Exercise goal: From the line with "LaNiOsO6 (No. 5)" to the line with "Cu6NbVS8 (No. 115)", retype every line exactly, including those two, and leave out the rest of the data below.

/---

ZnIn2Te2S2 (No. 5) by ML-r²SCAN+rVV10 and r²SCAN => highest piezoelectric harvester figure of merit 0.62 GPa
Lu3BiO6 (Cmc21) by ML-r²SCAN and HSE06 => highest piezoelectric harvester figure of merit 6.37 GPa
Y4Zr3O12 (No. 6) by ML-r2SCAN meta-GGA => highest piezoelectric harvester figure of merit 2.51 GPa
LaNiOsO6 (No. 5) by ML-r²SCAN+U and HSE06 => highest piezoelectric harvester figure of merit 4.26 GPa
ordered MgTe0.875Se0.125 (No. 216) by ML-r²SCAN+rVV10 and r²SCAN => highest piezoelectric harvester figure of merit 0.42 GPa
Mg2ZnS3 (Fdd2) by ML-r2SCAN meta-GGA => highest piezoelectric harvester figure of merit 1.32 GPa
RuZrPt2Bi2 (No. 122) by ML-r2SCAN meta-GGA => highest piezoelectric harvester figure of merit 0.56 GPa
Cu6NbVS8 (No. 115) by ML-r2SCAN meta-GGA => highest piezoelectric harvester figure of merit 0.37 GPa
CsAgS4 (No. 19) by ML-r²SCAN+rVV10 and r²SCAN => highest piezoelectric harvester figure of merit 0.19 GPa
Li2ZnHfO4 (No. 31) by ML-r2SCAN meta-GGA => highest piezoelectric harvester figure of merit 15.72 GPa
ordered Al0.5Ga0.5Sb0.75P0.25 (No. 121) by ML-r²SCAN+rVV10 and r²SCAN => highest piezoelectric harvester figure of merit 0.16 GPa
ordered Mg0.5Zn0.5SiAs2 (No. 82) by ML-r2SCAN meta-GGA => highest piezoelectric harvester figure of merit 0.08 GPa
CdAlSbSe (No. 160) by ML-r²SCAN+rVV10 and r²SCAN => highest piezoelectric harvester figure of merit 0.10 GPa
LaBiTe3 (R3m) by ML-r²SCAN+rVV10 and r²SCAN => highest piezoelectric harvester figure of merit 1.09 GPa
RbPt(NO4)Cl2 (P212121) by ML-r2SCAN meta-GGA => highest piezoelectric harvester figure of merit 0.13 GPa
KIn8Cu3Se6S4 (No. 31) by ML-r²SCAN+rVV10 and r²SCAN => highest piezoelectric harvester figure of merit 0.76 GPa
Ba2BiAlO5 (No. 36) by ML-r²SCAN+rVV10 and r²SCAN => highest piezoelectric harvester figure of merit 4.31 GPa
Tm3GaO6 (Cmc21) by ML-r²SCAN and HSE06 => highest piezoelectric harvester figure of merit 1.82 GPa
niobium oxytrifluoride (NbOF3) (No. 19) by ML-r2SCAN meta-GGA => highest piezoelectric harvester figure of merit 1.82 GPa
NaBaP (No. 189) by ML-r²SCAN+rVV10 and r²SCAN => highest piezoelectric harvester figure of merit 0.23 GPa
auric sulfide (Au2S3) (No. 109) by ML-r²SCAN+rVV10 and r²SCAN => highest piezoelectric harvester figure of merit 0.35 GPa
Bi3NiInS7 (No. 173) by ML-r²SCAN and HSE06 => highest piezoelectric harvester figure of merit 1.37 GPa
Sr2S3 (No. 109) by ML-r²SCAN+rVV10 and r²SCAN => highest piezoelectric harvester figure of merit 8.64 GPa
Mg3BaS4 (No. 31) by ML-r²SCAN+rVV10 and r²SCAN => highest piezoelectric harvester figure of merit 3.71 GPa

\---

Result:
LaNiOsO6 (No. 5) by ML-r²SCAN+U and HSE06 => highest piezoelectric harvester figure of merit 4.26 GPa
ordered MgTe0.875Se0.125 (No. 216) by ML-r²SCAN+rVV10 and r²SCAN => highest piezoelectric harvester figure of merit 0.42 GPa
Mg2ZnS3 (Fdd2) by ML-r2SCAN meta-GGA => highest piezoelectric harvester figure of merit 1.32 GPa
RuZrPt2Bi2 (No. 122) by ML-r2SCAN meta-GGA => highest piezoelectric harvester figure of merit 0.56 GPa
Cu6NbVS8 (No. 115) by ML-r2SCAN meta-GGA => highest piezoelectric harvester figure of merit 0.37 GPa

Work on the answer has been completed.